• ASSIGNMENT:
Find all lines below containing the string "transverse" and return them.

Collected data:
-=-=-=-=-
Within one-shot HSE06 on r2SCAN+rVV10 orbitals and geometries, an unsupported 8-cation-layer (101) slab cleaved from ferroelectric o-ZrO2 (Pca21) ([001] polar axis, NH groups replacing oxygen one for one, 3 per 37 Å² on each face, face polarity from the unrelaxed cut) (remark: not checked against measurements) is found to have an energy of the crystal that it was cut from relative to the bulk monoclinic (P21/c) phase of 62.4 meV per cation.

interstitial O in amorphous InGaZnO4 of low density (5.24 g/cm³) (charge 0, as a peroxide ion, with O bonded to Ga at 1.86 Å, In at 2.18 Å, and O bonded to Zn at 2.02 Å, In at 2.18 Å) was studied in r²SCAN (remark: a learned potential made the glass), where its O-O bond length equals 1.468 Å, its highest harmonic wavenumber of the defect's atoms, with the host held equals 915 cm-1 and its mean Bader charge of that O equals -0.70 e.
Calculated properties

Crystal & Space group & System & Method & Result \\
\hline
SrAgZn & #129 & constrained to the SrPtZn lattice & optB88-vdW & density of states within about 0.2 eV of the Fermi level 0.559 states/eV per atom \\
Fe3PbSb2 & #187 & - & BEEF-vdW & density of states within about 0.2 eV of the Fermi level 0.831 states/eV per atom; spin polarisation near the Fermi level -40.23 %; largest spin moment on one atom 2.504 μB \\
Ti3CuN & #194 & constrained to the Ti3AuN lattice & HSE & density of states within about 0.2 eV of the Fermi level 0.522 states/eV per atom \\
Ta3InC & #63 & - & GGA-PBEsol & density of states within about 0.2 eV of the Fermi level 0.464 states/eV per atom \\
Simulation summary

amorphous SiO2 surface with an OH density of 4.1 nm⁻², reaction O-H* + HfCl4 → O-HfCl3* + HCl at a full inhibitor layer of CF3COOH (bound by CF3COOH + OH* → C2O2F3* + H2O; 3.4 per nm²), less one molecule per cell,, 10 Pa gas pressure, 1.45 nm² cell / transition-state theory on ωB97M-V//r²SCAN+rVV10 (remark: not checked against measurements; one patch of a glass that a learned potential made; the slab has a lower form; with estimated vibrations) / base-10 logarithm of the per-site net rate in s⁻¹ at 150 °C, assuming no competing reactions: 3.7 / base-10 logarithm of the per-site net rate in s⁻¹ at 250 °C, assuming no competing reactions: 3.0 / base-10 logarithm of the per-site net rate in s⁻¹ at 350 °C, assuming no competing reactions: 2.4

Calculated properties

According to WC, InBSb2 (No. 115) (-0.8% uniaxial strain along [001]) has a calculated band gap E_g of 0.00 eV.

Simulation summary

* hexagonal Hf6MnAs2 in #189: r²SCAN+rVV10 calculated band gap 0.00 eV
* monoclinic V2Au in #12, +1% equibiaxial strain in (100), other strain components zero: HISS calculated band gap 0.00 eV
* NiZn2Al in P63/mmc: revTPSS calculated band gap 0.00 eV
* IrCu4Ag in P3m1, +3% uniaxial strain along [11-20], other dimensions held: r²SCAN+SOC calculated band gap 0.00 eV
* orthorhombic titanium dichloride (TiCl2) in #42, under biaxial strain of -0.5% in the (010) plane: HSE06+D3 calculated band gap 1.29 eV
* rhombohedral titanium nitride bromide (TiNBr) in #166, under biaxial strain of -0.75% in the (0001) plane: GW (G0W0 from HSE06) calculated band gap 1.76 eV
* C14H16Cu2N8S4 in P-1, at 1 GPa: HSE06+D3(BJ) calculated band gap 2.14 eV
* monoclinic Ba3Ag2Sb4 in #12, +4.5% [001]/[010] shear strain: HISS+SOC calculated band gap 0.00 eV
* trigonal Hf3Zr6Ti3Fe2Se4 in #157, pressurized to 6 GPa: DFT-HSE06 calculated band gap 0.00 eV
* monoclinic CH7P7O4 in #7, pressurized to 4.5 GPa: HSEsol calculated band gap 1.70 eV
* hexagonal PbRhO3 in #194, at the lattice parameters of BaRhO3: DFT-HSE06 calculated band gap 0.00 eV
* orthorhombic Mg2Cd3Se4Te in #44: WC calculated band gap 0.92 eV
* AgGaTe2 in I-42d, at 0.5 GPa: DFT-HSE06 calculated band gap 1.23 eV [lab value: AgGaTe2 (chalcopyrite, I-42d) at ambient pressure: band gap 1.32 eV (direct)]
* AlB2-type plutonium diboride, uniaxially strained by +1% along [0001]: DFT-r2SCAN (remark: not the ground state) calculated band gap 0.00 eV
* rhombohedral K5CuP2 in #166: DFT-PBEsol calculated band gap 0.99 eV
* TiOF in P41212: OFR2 calculated band gap 0.00 eV
* trigonal Ac2NOCl in #156: DD-RSH-CAM calculated band gap 3.51 eV
* Fe2CoNi4 in Imm2, on the lattice of Fe2PtNi4: DFT-r2SCAN calculated band gap 0.00 eV
* monoclinic Sc6AsP2Sb3 in #12, under biaxial strain of -0.5% in the (010) plane: DFT-HSE06 calculated band gap 0.00 eV
* CaSbS3 in R-3: HSE06+D3(BJ) calculated band gap 2.53 eV
* rhombohedral BaCa2Zn2MgCd in #160: DFT-HSE06 calculated band gap 0.00 eV
* tetragonal Zr3Pd4P4 in #121: PBEsol+DMFT calculated band gap 0.00 eV
* 2H-zinc sulphide: GW (G0W0 from r²SCAN) calculated band gap 3.76 eV [lab value: band gap 3.91 eV (2H, 2 K, gap at Gamma)]
* trigonal calcium astatide (CaAt2) in #164, under biaxial strain of +2% in the (0001) plane: MS1 calculated band gap 3.45 eV
* monoclinic ditungsten pentoxide (W2O5) in #15, under biaxial strain of -3% in the (001) plane: DFT-r2SCAN calculated band gap 0.00 eV
* monoclinic SrZn2YTe4 in #10: BEEF-vdW calculated band gap 0.00 eV
* D022 titanium trialuminide in #139: TM calculated band gap 0.00 eV [lab value: TiAl3 (phase not stated): band gap 0 eV (metallic, no gap)]
* rhombohedral cadmium metastannate, uniaxially strained by -1% along [11-20]: DD-RSH-CAM calculated band gap 4.09 eV [lab value: unstrained CdSnO3 (ilmenite, R-3): band gap 3.07 eV]
* cubic LiZrPdTl in #215: DFT-PBEsol calculated band gap 0.00 eV
* orthorhombic NaLiSe in #67: WC calculated band gap 1.87 eV
* tetragonal Au3Cu in #139: DFT (LDA) calculated band gap 0.00 eV [lab value: Au3Cu (ordered L1_2, Pm-3m): band gap 0 eV (metallic, no gap)]
* SnHgSe2 in I-42d: evGW0@r²SCAN calculated band gap 0.92 eV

Simulation summary

Li8ZrO6 in R-3, at 9 GPa; SCAN (remark: doubtful); conduction-band effective mass 1.88 m₀
TaNbO5 in Cm; GLLB-SC; conduction-band effective mass 0.97 m₀
SnSi9 in I-4m2, tetragonal; GFN1-xTB (tight binding); conduction-band effective mass 0.45 m₀
AgBi2S3Br in P21/m, monoclinic, uniaxial strain ε = -2.4% along [100]; MS2; conduction-band effective mass 0.34 m₀
YScLa2O6 in P21/c, monoclinic; revTPSS; conduction-band effective mass 1.49 m₀
AlSc3O6 in R3; revPBE; conduction-band effective mass 2.45 m₀
indium monoselenide (InSe), nanosheet, +1.2% in-plane uniaxial strain perpendicular to the shortest lattice vector; GGA-PBEsol; conduction-band effective mass 0.17 m₀
molybdenum sulfide selenide (MoSeS) in P-6m2, hexagonal, -0.75% (0001) biaxial strain; PBE+D3(BJ); conduction-band effective mass 0.62 m₀
B5As2Sb3 in R3m, rhombohedral; TPSS; conduction-band effective mass 0.31 m₀
In2YAl3N6 in Cm, monoclinic, -0.5% (001) biaxial strain; GGA-PBEsol; conduction-band effective mass 0.21 m₀
γ-HMnO2 in P21/c, monoclinic, +1.5% [100]/[010] shear strain; GGA-PBEsol; conduction-band effective mass 1.51 m₀
HfSnGe2O8 in I-4, +0.8% uniaxial strain along [001]; GGA-PBEsol; conduction-band effective mass 0.28 m₀
Mg2ZnO3 in C2/m, monoclinic; GGA-PBE; conduction-band effective mass 0.29 m₀
caesium oxide (Cs2O) in R-3m, rhombohedral, +3% [0001]/[1-100] shear strain; revPBE+D3(BJ) (remark: doubtful: it relaxed to a cell whose proportions differ from the given one's by over 8%); conduction-band effective mass 0.37 m₀
YLuO3 in R32, rhombohedral, +2% (11-20) biaxial strain; GGA-PBE; conduction-band effective mass 0.41 m₀
Ge4S2SeTe in Pm, monoclinic, +1% (001) biaxial strain; LDA; conduction-band effective mass 0.22 m₀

Al1 B2 N2 P1 (space group I-4m2), +1.5% [110] uniaxial strain | r²SCAN | mean transverse strain -0.358 %
Pt1 Se2 Te2 Zr1 (space group P3m1), +0.75% [11-20] uniaxial strain | r2SCAN+D3(BJ) | mean transverse strain -0.220 %
Al1 O4 Sc1 Zn1 (space group R3m), -2.4% [0001] uniaxial strain | r²SCAN | mean transverse strain 0.787 %
Ca1 O4 W1 (space group I4<sub>1</sub>/a), +2% [001] uniaxial strain | r²SCAN | mean transverse strain -0.419 %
Formula & Symmetry & Case & Functional & Remark & Result \\
\hline
orthorhombic PbGe$_2$SSe$_2$ & Imm2 & at 4 GPa & LAK & - & median energy of the optical transitions 3.019 eV \\
scheelite lutetium orthovanadate & - & +2% uniaxial strain along [110] & GGA-PBEsol & - & median energy of the optical transitions 6.532 eV; energy relative to the unstrained cell 2.055 meV/atom; uniaxial stress, positive in tension 3.054 GPa \\
cubic CaZrPb$_2$O$_6$ & F$\bar{4}$3m & on the lattice of CaTiPb2O6 & HSE06+BSE & - & median energy of the optical transitions 6.759 eV \\
LuScCu2O2Se2 & P4mm & - & TASK & - & median energy of the optical transitions 6.529 eV \\
monoclinic ordered Y$_3$Sc$_{0.5}$Al$_{0.5}$N$_4$ & P2/m & - & GGA-PBEsol & - & median energy of the optical transitions 3.162 eV \\
MgGa2Te4 & Aem2 & - & HSE & - & median energy of the optical transitions 4.938 eV \\
PbN3Cl & P21/m & - & G0W0+BSE & - & median energy of the optical transitions 6.122 eV \\
tetragonal calcium tungstate & - & +6.75% shear strain between [110] and [001] & Hartree-Fock & - & median energy of the optical transitions 18.94 eV \\
tetragonal Li$_2$SrGeSe$_4$ & I$\bar{4}$2m & at 1.5 GPa & GAM & - & median energy of the optical transitions 5.508 eV \\
trigonal Ca$_3$In$_3$Sn$_2$VO$_{14}$ & P321 & - & GGA-PBEsol & doubtful: two programs disagree under PBEsol & median energy of the optical transitions 5.896 eV \\
trigonal InSbSSe$_2$ & P3m1 & +1% uniaxial strain along [11-20] & HSE06+BSE & - & median energy of the optical transitions 3.317 eV \\
trigonal HfSn$_4$S$_4$Se$_6$ & P3m1 & +2% biaxial strain in the (0001) plane & r2SCAN+D3(BJ) & - & median energy of the optical transitions 4.809 eV; energy relative to the unstrained cell 8.528 meV/atom; mean in-plane stress, positive in tension 2.717 GPa \\
triclinic ZnIn$_2$S$_2$TeSe & P1 & - & LAK & - & median energy of the optical transitions 5.624 eV \\
Cd5S4Se & I4/m & +2% uniaxial strain along [001], other dimensions held & mBJ & - & median energy of the optical transitions 5.463 eV \\
hexagonal LuSeH & P$\bar{6}$m2 & - & SCAN & - & median energy of the optical transitions 5.641 eV \\
monoclinic PdTeO$_3$ & P2$_1$/m & -1% biaxial strain in the (001) plane & rev-vdW-DF2 & - & median energy of the optical transitions 4.198 eV; energy relative to the unstrained cell 0.653 meV/atom; mean in-plane stress, positive in tension -0.524 GPa \\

Formula; Space group; Case; Method; Mean atomic volume [A^3/atom]
SrSbP; P4/nmm; (001) plane strained biaxially by +1.6%; LAK; 30.9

Computed values

compound	symmetry	method	remark	highest zone-center phonon frequency [cm⁻¹]
Ca₂V₂O₇	#2	DFT (r2SCAN)	without LO-TO splitting	945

Calculated properties

Compound & Space group & Case & Theory & Frequency of the lowest Γ-point optical mode (negative values denote imaginary frequencies) [cm-1] \\
\hline
L10 NiCu & P4/mmm, tetragonal & - & PET-OMat-S (machine-learned potential) & 198.4 \\
KYCr$_2$O$_6$ & P4/mmm, tetragonal & - & PET-OMat-S (machine-learned potential) & -96.36 \\
AgGaSSe & R3m & - & optB88-vdW & 64.70 \\
A-type Lu$_2$O$_3$ & - & (0001) plane strained biaxially by -0.75% & PBEsol & 100.7 \\
hcp Zn & - & uniaxial strain ε = -2% along [0001] & PBEsol & 80.03 \\
InGa3Al2Sb6 & P3m1 & - & MACE-MPA-0 (machine-learned potential) & 26.76 \\
GaScO$_3$ & I4/mcm, tetragonal & - & MACE-MPA-0 (machine-learned potential) & -356.0 \\
KAgBr$_2$ & P$\bar{3}$m1, trigonal & - & PET-MAD-S 1.6 (machine-learned potential) & 54.91 \\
-=-=-=-=-
• RESPONSE FOR THIS EXERCISE:
Al1 B2 N2 P1 (space group I-4m2), +1.5% [110] uniaxial strain | r²SCAN | mean transverse strain -0.358 %
Pt1 Se2 Te2 Zr1 (space group P3m1), +0.75% [11-20] uniaxial strain | r2SCAN+D3(BJ) | mean transverse strain -0.220 %
Al1 O4 Sc1 Zn1 (space group R3m), -2.4% [0001] uniaxial strain | r²SCAN | mean transverse strain 0.787 %
Ca1 O4 W1 (space group I4<sub>1</sub>/a), +2% [001] uniaxial strain | r²SCAN | mean transverse strain -0.419 %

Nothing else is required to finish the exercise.